What to do => Where a line of the data below has the string "space", copy that line.

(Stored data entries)
[Start of Attachment]

DFT results

AuBi (space group Fm-3m)
functional: r2SCAN+rVV10
⟨q_Bader⟩(Au): -0.61 e
⟨q_Bader⟩(Bi): 0.61 e

tetragonal Mn2Fe4GeSi (space group P-4m2, No. 115)
functional: r2SCAN
⟨q_Bader⟩(Mn): 0.35 e
⟨q_Bader⟩(Fe): 0.04 e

[End of Attachment]

Exercise response =>
AuBi (space group Fm-3m)
tetragonal Mn2Fe4GeSi (space group P-4m2, No. 115)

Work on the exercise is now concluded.